**Work to complete**
A verbatim copy of the whole listing is what is needed.

**Supplied data**
First-principles data

[GGA-PBEsol] orthorhombic Co-Ni-Al compound CoNi3Al3(100) slab (Imm2), thickness t = 6.6 Å (remark: doubtful): density of states within about 0.2 eV of the Fermi level = 1.000 states/eV per atom
[DFT-LDA] orthorhombic Ti-Al compound TiAl2(100) slab (Pmmn), thickness t = 7.7 Å: density of states within about 0.2 eV of the Fermi level = 0.912 states/eV per atom
[vdW-DF2] tetragonal niobium palladium arsenide (Nb5Pd4As4) (I4/m), (110) surface, thickness t = 22.2 Å: density of states within about 0.2 eV of the Fermi level = 0.478 states/eV per atom
[r²SCAN] tetragonal Ta-Fe-Rh compound Ta4FeRh(101) slab (P4/mcc), thickness t = 5.9 Å: density of states within about 0.2 eV of the Fermi level = 0.991 states/eV per atom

We ran DFT-PBEsol on chalcopyrite ZnGeP2 (I-42d) and found that its CBM effective mass is 0.35 mₑ.
When Ag3I4Na (P-43m) is calculated with GFN1-xTB (tight binding), the CBM effective mass is 0.27 mₑ.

**Task result**
First-principles data

[GGA-PBEsol] orthorhombic Co-Ni-Al compound CoNi3Al3(100) slab (Imm2), thickness t = 6.6 Å (remark: doubtful): density of states within about 0.2 eV of the Fermi level = 1.000 states/eV per atom
[DFT-LDA] orthorhombic Ti-Al compound TiAl2(100) slab (Pmmn), thickness t = 7.7 Å: density of states within about 0.2 eV of the Fermi level = 0.912 states/eV per atom
[vdW-DF2] tetragonal niobium palladium arsenide (Nb5Pd4As4) (I4/m), (110) surface, thickness t = 22.2 Å: density of states within about 0.2 eV of the Fermi level = 0.478 states/eV per atom
[r²SCAN] tetragonal Ta-Fe-Rh compound Ta4FeRh(101) slab (P4/mcc), thickness t = 5.9 Å: density of states within about 0.2 eV of the Fermi level = 0.991 states/eV per atom

We ran DFT-PBEsol on chalcopyrite ZnGeP2 (I-42d) and found that its CBM effective mass is 0.35 mₑ.
When Ag3I4Na (P-43m) is calculated with GFN1-xTB (tight binding), the CBM effective mass is 0.27 mₑ.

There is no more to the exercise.